- The task:
Going from the top of the data below, give again each line through the one containing "of 3.19 J/m2.", both ends kept.

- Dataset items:
┄┄┄┄┄┄┄┄┄┄

Estimates for ideal, clean interfaces

ML-predicted r2SCAN+rVV10 predicts that the orthorhombic YGe3(010)/cubic Ag(111) interface has a work of separation (WoS) of 2 J/m2.
ML-predicted r2SCAN+rVV10 predicts that the Sn(100)/CaMoO4(001) interface (remark: this method failed a lab check: a work of adhesion's change between two substrates) has an interfacial cleavage energy of 0.33 J/m2.
ML-predicted r2SCAN+rVV10 predicts that the cubic Ir(100)/cubic TiW(100) [bcc (100)] interface has a work of separation (WoS) of 6.54 J/m2.
ML-predicted r2SCAN+rVV10 gives the monoclinic TaSe3(10-1)/cubic LaBi(100) interface a work of separation (WoS) of 0.55 J/m2.
ML-predicted r2SCAN+rVV10 gives the rhombohedral Cs2O(0001)/cubic KI(100) interface a work of separation (WoS) of 0.18 J/m2.
ML-predicted r2SCAN+rVV10 gives the orthorhombic YGe3(010)/hexagonal Nb2GaC(0001) interface a work of separation (WoS) of 4.63 J/m2.
ML-predicted r2SCAN+rVV10 gives the cubic PdCu3(111)/hexagonal AlN(10-10) interface (remark: this method failed a lab check: work of separation) a work of separation (WoS) of 2.17 J/m2.
ML-predicted r2SCAN+rVV10 gives the cubic TlCl(110)/tetragonal Cu2ZnGeSe4(001) interface a work of separation (WoS) of 0.51 J/m2.
ML-predicted r2SCAN+rVV10 predicts that P42/mnm IrO2(100) on Pm-3m NiAl(110) has a work of separation (WoS) of 3.41 J/m2.
ML-predicted r2SCAN+rVV10 gives the cubic Li2AgSb(110)/tetragonal CuGaS2(101) interface a work of separation (WoS) of 0.91 J/m2.
ML-predicted r2SCAN+rVV10 predicts that the hexagonal Ti3AlC2(0001)/tetragonal NdOBr(001) interface (remark: this method failed a lab check: work of separation) has a work of separation (WoS) of 0.91 J/m2.
ML-predicted r2SCAN+rVV10 gives the orthorhombic NiSb2(010)/tetragonal Mo3B2(110) interface a work of separation (WoS) of 2.86 J/m2.
ML-predicted r2SCAN+rVV10 predicts that the orthorhombic Hf3AlN(021)/tetragonal TiGa3(112) interface has a work of separation (WoS) of 3.19 J/m2.
ML-predicted r2SCAN+rVV10 predicts that Fd-3m YNi2(100) on R32 Ni3S2(10-11) has a work of separation (WoS) of 2.53 J/m2.
ML-predicted r2SCAN+rVV10 gives the hexagonal Ru(0001)/cubic SiC2N4(110) interface (remark: this method failed a lab check: work of separation) a work of separation (WoS) of 0.87 J/m2.
ML-predicted r2SCAN+rVV10 predicts that Cmcm BaPdS2(010) on P4/nmm LaSF(001) has a work of separation (WoS) of 0.42 J/m2.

Estimated by a model fitted to DFT

| formula | symmetry | system | theory | remark | result |
|---|---|---|---|---|---|
| baddeleyite-type hafnium(IV) oxide | - | $\mathrm{P_{Hf}}$-$\mathrm{Sc_{Hf}}$ associate | surrogate HSE06 hybrid DFT | shallow levels aren't counted | (+1/0) thermodynamic transition level above the valence band edge 0.59 eV |
| diamond cubic elemental silicon | Fd$\bar{3}$m | $\mathrm{Ag_{Si}}$-$\mathrm{In_{Si}}$ associate | estimated HSE06 hybrid DFT | - | E$_{bind}$ (($\mathrm{Ag_{Si}}$-$\mathrm{In_{Si}}$)[−1] formed from $\mathrm{Ag_{Si}}$[0] + $\mathrm{In_{Si}}$[−1], energy cost of separating the pair) 0.87 eV |
| 4H-carborundum | P6$_{3}$mc | $\mathrm{Mo_{C}}$-$\mathrm{Sb_{Si}}$ associate | estimated HSE06 hybrid DFT | - | E$_{bind}$ (($\mathrm{Mo_{C}}$-$\mathrm{Sb_{Si}}$)[0] formed from $\mathrm{Mo_{C}}$[−1] + $\mathrm{Sb_{Si}}$[+1], energy cost of separating the pair) 0.98 eV |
Machine-learning estimates, not calculations

At the ML-estimated HSE level, a vacancy of O next to interstitial Cr in α-quartz SiO2 [P3221] (remark: shallow levels aren't counted) shows a (4+/2+) transition level above the valence band of 0.64 eV.

At the ML-HSE level, the gallium–tungsten complex (Ga_{i}–W_{Ga}) in β-Ga2O3 [C2/m, no. 12] (remark: shallow levels aren't counted) shows a (5+/4+) transition level above the valence band of 1.46 eV.

At the ML-predicted HSE level, the yttrium–tin complex (Y_{Ti}–Sn_{Ti}) in rutile TiO2 shows an E_bind (Sn_{Ti}^0 + Y_{Ti}^1- ⇌ (Sn_{Ti}-Y_{Ti})^1-, > 0 is attractive) of -0.11 eV.

At the surrogate HSE level, the zinc–aluminum complex (Zn_{Si}–Al_{Si}) in diamond cubic Si [Fd-3m, no. 227] (remark: shallow levels aren't counted) shows a (0/1−) acceptor level above the valence band of 0.28 eV.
Estimates for ideal, clean interfaces

Task: estimate the ML-predicted r2SCAN+rVV10 result for an Im-3m tungsten (110)/P63/mmc Ta2GaC (0001) junction.
Answer: work per unit area to separate the interface into two free surfaces 5.86 J/m^2

Task: estimate the ML-predicted r2SCAN+rVV10 result for an I4/mcm Hf2Ge (211)/Fm-3m zirconium carbide (100) junction.
Answer: work per unit area to separate the interface into two free surfaces 2.47 J/m^2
Surrogate-model predictions

{"formula": "orthorhombic SrSn(111) on a cubic Nb(111) substrate", "xc": "ML-r²SCAN+rVV10", "interfacial work of separation [J/m^2]": 2}
{"formula": "orthorhombic Pb3O4(110) on a cubic Rb2PtCl6(111) substrate", "xc": "ML-r²SCAN+rVV10", "interfacial work of separation [J/m^2]": 0.31}
{"formula": "tetragonal BaWO4(001) on an orthorhombic SiSe2(110) substrate", "xc": "ML-r²SCAN+rVV10", "interfacial work of separation [J/m^2]": 0.21}
{"formula": "cubic ThP(100) on a cubic CdSe(110) substrate", "xc": "ML-r²SCAN+rVV10", "remark": "this method failed a lab check: work of separation", "interfacial work of separation [J/m^2]": 1.03}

Estimated by a model fitted to DFT

ML-predicted r2SCAN gives Sr migration by the vacancy mechanism in GaP (F-43m) (zinc-blende, on Ga's site, paired with a vacancy of Ga, charge -4) a migration barrier of 2.43 eV.

ML-r2SCAN predicts that interstitial titanium diffusion in magnesium oxide (MgO) (#225) (rock-salt, charge state +1) has a migration barrier of 0.97 eV.

ML-predicted r2SCAN gives interstitial tungsten diffusion in lithium tantalate (LiTaO3) (#161) (rhombohedral, charge state +4) a migration barrier of 3.1 eV.

ML-estimated r2SCAN gives V_{Zn}-mediated Sr_{Zn} diffusion in zinc telluride (ZnTe) (#216) (zinc-blende, charge state -2) a migration barrier of 1.63 eV.

ML-r2SCAN gives interstitial tin diffusion in aluminum arsenide (AlAs) (#216) (zinc-blende, charge state 0) a migration barrier of 1 eV.

surrogate r2SCAN predicts that interstitial fluorine diffusion in iridium (Ir) (#225) (fcc) has a migration barrier of 1.16 eV.

surrogate r2SCAN predicts that interstitial phosphorus diffusion in alumina (Al2O3) (#167) (corundum, charge state +1) has a migration barrier of 1.92 eV.

estimated r2SCAN predicts that Cr migration by the interstitial mechanism in ZrO2 (P21/c) (monoclinic, charge +4) has a migration barrier of 2.15 eV.

ML-estimated r2SCAN gives interstitial strontium diffusion in ordered Hf0.5Zr0.5O2 (#7) (ordered ferroelectric, charge state +2) a migration barrier of 1.93 eV.

estimated r2SCAN gives V_{Ta}-mediated O_{Ta} diffusion in tantalum (Ta) (#229) (bcc) a migration barrier of 1 eV.

estimated r2SCAN predicts that interstitial silver diffusion in silicon nitride (Si3N4) (#176) (β-phase, charge state +2) has a migration barrier of 0.13 eV.

ML-r2SCAN predicts that As migration by the vacancy mechanism in Au (Fm-3m) (fcc, on Au's site, paired with a vacancy of Au) has a migration barrier of 0.33 eV.

surrogate r2SCAN gives interstitial molybdenum diffusion in indium phosphide (InP) (#216) (zinc-blende, charge state +2) a migration barrier of 1.16 eV.

ML-predicted HSE06 predicts that V_{C}-mediated F_{C} diffusion in silicon carbide (SiC) (#186) (4H, charge state 0) has a migration barrier of 3.56 eV.

ML-predicted r2SCAN gives Zr migration by the interstitial mechanism in C (Fd-3m) (diamond-cubic, charge +2) a migration barrier of 2.64 eV.

ML-HSE06 predicts that interstitial strontium diffusion in gallium oxide (Ga2O3) (#12) (β-phase, charge state +2) has a migration barrier of 0.81 eV.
Estimates for ideal, clean interfaces

| crystal | theory | remark | result |
|---|---|---|---|
| cubic Bi4Si3O12(110) covered by cubic TbHg(110) | ML-predicted r2SCAN+rVV10 | this method failed a lab check: work of separation | work of separation per unit area 2.58 J/m^2 |
| orthorhombic PtO2(010) covered by cubic ZrIr3(110) | ML-predicted r2SCAN+rVV10 | this method failed a lab check: work of separation | work of separation per unit area 4 J/m^2 |
| I-4 Ni3P(110) on P42/mnm TiO2(110) | ML-predicted r2SCAN+rVV10 | this method failed a lab check: work of separation | work of separation per unit area 0.75 J/m^2 |
| orthorhombic Sr3As4(010) covered by C15 NdPt2(100) | ML-predicted r2SCAN+rVV10 | this method failed a lab check: work of separation | work of separation per unit area 1.89 J/m^2 |
| α-BiNbO4(010) covered by wurtzite-derived Zn2PN3(100) | ML-predicted r2SCAN+rVV10 | - | work of separation per unit area 0.88 J/m^2 |
| cubic TiW(111) [bcc (111)] covered by trigonal V6C5(0001) | ML-predicted r2SCAN+rVV10 | - | work of separation per unit area 5.07 J/m^2 |
| Ce(001) bonded to LiYF4(112) | ML-predicted r2SCAN+rVV10 | this method failed a lab check: a work of adhesion's change between two substrates | interface separation energy 0.79 J/m^2 |
| vacancy-ordered double perovskite Cs2ZrCl6(100) covered by hexagonal NdGa2(0001) | ML-predicted r2SCAN+rVV10 | this method failed a lab check: work of separation | work of separation per unit area 0.42 J/m^2 |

Rough figures, taken from calculations and perturbed at random.

Approximate PBE0 | Mg on Hf's site next to interstitial Li in monoclinic HfO2 (P21/c) (remark: at or just beyond a band edge in HSE06) | double acceptor level (-1/-2) above Ev | 5.5 eV
With exchange and correlation described by approximate HSE06, the migration energy (Em) for three-dimensional transport for La migration by the vacancy mechanism in InP (F-43m, zinc-blende, on In's site, paired with a vacancy of In, charge -3) (remark: The r2SCAN search in 216 sites also met a path whose top is at only about 1.9 eV) is 2.48 eV.
With the approximate HSE06 functional, the metastable acceptor level (0/-1) below Ec for F on O's site next to Si on Sc's site in cubic Sc2O3 (Ia-3) works out to 0.4 eV.
This section concerns the junction between InP and In₀.₆₂₅Al₀.₃₇₅As₀.₈₇₅P₀.₁₂₅ on a (001) InP substrate, whose electron barrier from InP into In₀.₆₂₅Al₀.₃₇₅As₀.₈₇₅P₀.₁₂₅ in approximate HSE06 with spin–orbit coupling is 0.1 eV.

These calculated values have been blurred a little, so none is exact

approximate HSE06 run on β-Ga2O3, nearest-neighbor pair of zirconium in place of one gallium atom and fluorine on the oxygen site finished: pair binding energy for a Fermi level at the conduction band's bottom = -0.33 eV
approximate HSE06 run on baddeleyite-type HfO2, complex of substitutional Mg on the Hf sublattice and S at an O site finished: defect-pair binding energy for Mg_Hf(-2) + S_O(+4) → Mg_Hf–S_O(+2) = 4.27 eV
approximate HSE06 run on wurtzite GaN, In_Ga-S_N pair finished: complex binding energy for total charge +1 = -0.32 eV
approximate r2SCAN run on Al2O3, mobile interstitial Co carrying total charge 0, θ-phase, unpaired electrons: 1 finished: migration barrier (along [0 1 0]) = 0.25 eV
approximate HSE06 run on 3C-SiC, N on the C sublattice paired with a vacancy left by a missing C atom at nearest-neighbour distance finished: 0/-1 level relative to the VBM = 1.9 eV
approximate HSE06 run on MgO (space group Fm-3m), Ga_Mg substitution next to an oxygen vacancy finished: fixed-charge binding energy for Ga_Mg(+1) + v_O(+1) → Ga_Mg–v_O(+2) = -0.39 eV
approximate HSE06 run on monoclinic ZrO2, La_Zr-V_O pair finished: binding energy for E_F pinned at mid-gap = 1.43 eV
approximate HSE06 run on Hf0.5Zr0.5O2 in hafnia's polar orthorhombic form, with Hf and Zr in alternate (001) planes, La substituting for Zr paired with Mg on the Hf site finished: energy gain upon La_Zr(-1) + Mg_Hf(-2) → La_Zr–Mg_Hf(-3) = -0.11 eV
approximate HSE06 run on wurtzite AlN (space group P63mc), nitrogen interstitial beside a Ga_Al substitution finished: thermodynamic charge transition level (+3/+2) from the valence band = -0.05 eV
approximate HSE06 run on α-quartz SiO2, C in place of one O atom paired with a K atom at an interstitial site (remark: C_O–K_i(+3) may not be converged; the host may rearrange around C_O–K_i(+3)) finished: reaction energy gain for C_O(+2) + K_i(+1) → C_O–K_i(+3) = -1.48 eV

Surrogate-model predictions

With surrogate r2SCAN, we obtain for Ta_Si with a neighbouring V_Si with charge -1 in SiC (F-43m) (3C) a long-range migration barrier of 4.42 eV.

Estimates for ideal, clean interfaces

Within ML-r2SCAN+rVV10, Pnma Cr3C2(100) on P4/mmm MnPd(001) is found to have a work of separation of 4.55 J/m².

Approximate values: calculated results with some random noise added.

Checked the approximate r2SCAN metastable transition level above valence band (-3/-4) for C at the Si position paired with the Si vacancy (C_Si–V_Si) in β-Si₃N₄ (remark: C_Si–v_Si(-4) may not be converged; C_Si–v_Si can rearrange into a lower defect) and got 2.20 eV.
The table lists the approximate r2SCAN metastable transition level above valence band (0/-1) for N at the O position paired with the O vacancy (N_O–V_O) in alpha-SnO (P4/nmm, #129) as 0.0 eV.
Using approximate r2SCAN, we find that the metastable transition level above valence band (0/-1) for Ge at the Al position paired with an O self-interstitial (Ge_Al–Oᵢ) in corundum (Al₂O₃) is about 2.42 eV.
The approximate HSE06 value of the metastable transition level above valence band (-2/-3) for Ca at the Zr position paired with a F interstitial defect (Ca_Zr–Fᵢ) in monoclinic ZrO₂ (remark: Ca_Zr–F_i can rearrange into a lower defect) is about 1.9 eV.
Density functional theory with approximate r2SCAN puts the metastable transition level above valence band (+8/+7) for C on O's site next to a vacancy of O in alpha-Al2O3 (R-3c) (remark: the host may rearrange around C_O–v_O(+8); C_O–v_O(+8) may not be converged) at about 0.72 eV.
For the metastable transition level above valence band (+1/0) of Cl on Se's site next to Cl on Se's site in 2H-WSe2 (P63/mmc), approximate HSE06 yields 1.3 eV.
Based on approximate r2SCAN, the metastable transition level above valence band (-1/-2) for Ga at the Si position paired with a H interstitial defect (Ga_Si–Hᵢ) in 4H-SiC is estimated at 1.3 eV.
The entry for Al at the Mg position paired with Ga at the Mg position (Al_Mg–Ga_Mg) in MgO (Fm-3m, #225) records the approximate HSE06 metastable transition level above valence band (+1/0) as about 5.63 eV.
The value we adopt for the approximate r2SCAN metastable transition level above valence band (0/-1) of Hf at the Si position paired with O at the N position (Hf_Si–O_N) in beta-Si₃N₄ (P6₃/m, #176) (remark: the host may rearrange around Hf_Si–O_N(-1)) is about 2.74 eV.
The table lists the approximate HSE06 metastable transition level above valence band (+1/0) for In at the Hf position paired with the O vacancy (In_Hf–V_O) in m-HfO₂ as 4.0 eV.
In this work, the metastable transition level above valence band (+3/+2) for Hf at the Al position paired with N at the O position (Hf_Al–N_O) in α-Al₂O₃ at the approximate r2SCAN level is about -0.35 eV.
What does approximate HSE06 give for the metastable transition level above valence band (+2/+1) of an O self-interstitial paired with an O self-interstitial (Oᵢ–Oᵢ) in ferroelectric orthorhombic HfO₂? about 0.79 eV.
Checked the approximate r2SCAN metastable transition level above valence band (+2/+1) for F at the O position paired with a H interstitial defect (F_O–Hᵢ) in B1 MgO and got about 3.66 eV.
Q: What is the approximate HSE06 metastable transition level above valence band (+3/+2) for Cl at the S position paired with the S vacancy (Cl_S–V_S) in zinc-blende ZnS (F-43m, #216)? A: about 1.36 eV.
With approximate HSE06, the metastable transition level above valence band (+3/+2) for Si at the Zn position paired with the O vacancy (Si_Zn–V_O) in wurtzite ZnO is about 1.31 eV.
We consider F at the O position paired with the O vacancy (F_O–V_O) in rutile SnO₂ (P4₂/mnm, #136), for which the approximate r2SCAN metastable transition level above valence band (+2/+1) is about 1.04 eV.
Approximate PBE0 | In vacancy in bixbyite In2O3 (Ia-3) | metastable transition level above valence band (-1/-2) | about 3.16 eV
In the case of N on O's site next to a vacancy of Ga in InGaZnO4 (P2/m, an ordered alloy), the metastable transition level above valence band (-2/-3) from approximate HSE06 is about 2.51 eV.
Surrogate-model predictions

## film of NdB6(111) [Pm-3m] on BaAg2(011) [Imma]
ML-r²SCAN+rVV10 results
separation work: 1.06 J m-2

## film of LiOH(001) [P4/nmm] on PbS(110) [Fm-3m]
ML-r²SCAN+rVV10 results
separation work: 0.37 J m-2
Approximate values: calculated results with some random noise added.

The approximate dielectric-dependent hybrid+SOC conduction band lineup (Sr0.5Ca0.5Zr0.75Ti0.25O3 measured from CaHf0.75Sn0.25O3) for the CaHfxSn1−xO3 (x = 0.75)/Sr0.5Ca0.5Zr0.75Ti0.25O3 heterojunction (substrate: NdScO3(001)) (remark: this method failed a lab check: barrier for electrons) is about -1.48 eV.
We consider Si migration by the interstitial mechanism in CdTe (F-43m, zinc-blende, charge +2), for which the approximate DFT (r2SCAN) 3D migration energy barrier Em is about 0.5 eV.
Checked the approximate DFT (r2SCAN) energy of the lowest-lying structure found with net charge 0 and pair distance 4.91 Å, referenced to the closest pair for the F_O–La_Zr center in zircon-type ZrSiO4 and got about 0.33 eV.
Approximate DFT (r2SCAN) predicts the work of adhesion Wad for rigid separation for crystalline V3NbC4 on an amorphous HfO2 substrate (remark: a learned potential made the glass) to be about 0.93 J/m2.
Method: approximate r2SCAN+rVV10 with HSE06 band edges; property: conduction band lineup (YCuO2 measured from SrBr2); structure: the YCuO2(10-10)/SrBr2(100) interface; value: about -0.16 eV.
For the Ca_Ga–Zn_Ga center in beta-Ga2O3 (remark: the host may rearrange around Ca_Ga–Zn_Ga(+1)), approximate hybrid DFT (HSE06) gives the (+1/0) level's depth below the conduction band minimum as about 3.87 eV.
The approximate DFT (r2SCAN) value of the Gibbs free energy of grain boundary segregation for titanium in iridium at 450 K is -0.08 eV.
Property: separation work; system: two-layer RhNiTe4 (remark: this method failed a lab check: work of separation); approximate r2SCAN+rVV10 value: about 1.02 J/m2.
Checked the approximate DFT (r2SCAN) impurity energy on the As sublattice in the first atomic plane of Al0.25Ga0.75As, referenced to the principal interfacial site for N substituting for As at the Al0.25Ga0.75As/GaAs(001) heterointerface (1.56 x 10^14 cm^-2) and got about 0.0 eV.
The entry for the Ga_Zn–N_O center in B4 ZnO records the approximate hybrid DFT (HSE06) complex binding energy (positive means attraction) for neutral defects as about 2.0 eV.
The complex binding energy (positive means attraction) for N_O^+2 + N_O^+2 ⇌ (N_O-N_O)^+4 for the N_O–N_O center in rhombohedral LaAlO3 (R-3c, No. 167) (remark: the host may rearrange around N_O(+2)), according to approximate PBE0, is 3.58 eV.
For reference, the approximate hybrid DFT (HSE06) complex binding energy (positive means attraction) for F_i^-1 + F_i^0 ⇌ (F_i-F_i)^-1 for the F_i–F_i center in bixbyite In2O3 (remark: F_i–F_i can rearrange into a lower defect; F_i can rearrange into a lower defect) is about 0.2 eV.
What does approximate DFT (r2SCAN) give for the strongest segregation energy of Ga in Cu at 550 K? about -0.2 eV.
Applied to the B_Si–Mn_i center in diamond cubic Si (Fd-3m, No. 227), approximate hybrid DFT (HSE06) gives the complex binding energy (positive means attraction) for neutral defects as about 1.72 eV.
For the Sr2Sn(001)/HfSe2(0001) interface, the conduction band lineup (Sr2Sn measured from HfSe2) expected from approximate r2SCAN+rVV10 with HSE06 band edges is about 0.4 eV.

┄┄┄┄┄┄┄┄┄┄

- Answer section:
Estimates for ideal, clean interfaces

ML-predicted r2SCAN+rVV10 predicts that the orthorhombic YGe3(010)/cubic Ag(111) interface has a work of separation (WoS) of 2 J/m2.
ML-predicted r2SCAN+rVV10 predicts that the Sn(100)/CaMoO4(001) interface (remark: this method failed a lab check: a work of adhesion's change between two substrates) has an interfacial cleavage energy of 0.33 J/m2.
ML-predicted r2SCAN+rVV10 predicts that the cubic Ir(100)/cubic TiW(100) [bcc (100)] interface has a work of separation (WoS) of 6.54 J/m2.
ML-predicted r2SCAN+rVV10 gives the monoclinic TaSe3(10-1)/cubic LaBi(100) interface a work of separation (WoS) of 0.55 J/m2.
ML-predicted r2SCAN+rVV10 gives the rhombohedral Cs2O(0001)/cubic KI(100) interface a work of separation (WoS) of 0.18 J/m2.
ML-predicted r2SCAN+rVV10 gives the orthorhombic YGe3(010)/hexagonal Nb2GaC(0001) interface a work of separation (WoS) of 4.63 J/m2.
ML-predicted r2SCAN+rVV10 gives the cubic PdCu3(111)/hexagonal AlN(10-10) interface (remark: this method failed a lab check: work of separation) a work of separation (WoS) of 2.17 J/m2.
ML-predicted r2SCAN+rVV10 gives the cubic TlCl(110)/tetragonal Cu2ZnGeSe4(001) interface a work of separation (WoS) of 0.51 J/m2.
ML-predicted r2SCAN+rVV10 predicts that P42/mnm IrO2(100) on Pm-3m NiAl(110) has a work of separation (WoS) of 3.41 J/m2.
ML-predicted r2SCAN+rVV10 gives the cubic Li2AgSb(110)/tetragonal CuGaS2(101) interface a work of separation (WoS) of 0.91 J/m2.
ML-predicted r2SCAN+rVV10 predicts that the hexagonal Ti3AlC2(0001)/tetragonal NdOBr(001) interface (remark: this method failed a lab check: work of separation) has a work of separation (WoS) of 0.91 J/m2.
ML-predicted r2SCAN+rVV10 gives the orthorhombic NiSb2(010)/tetragonal Mo3B2(110) interface a work of separation (WoS) of 2.86 J/m2.
ML-predicted r2SCAN+rVV10 predicts that the orthorhombic Hf3AlN(021)/tetragonal TiGa3(112) interface has a work of separation (WoS) of 3.19 J/m2.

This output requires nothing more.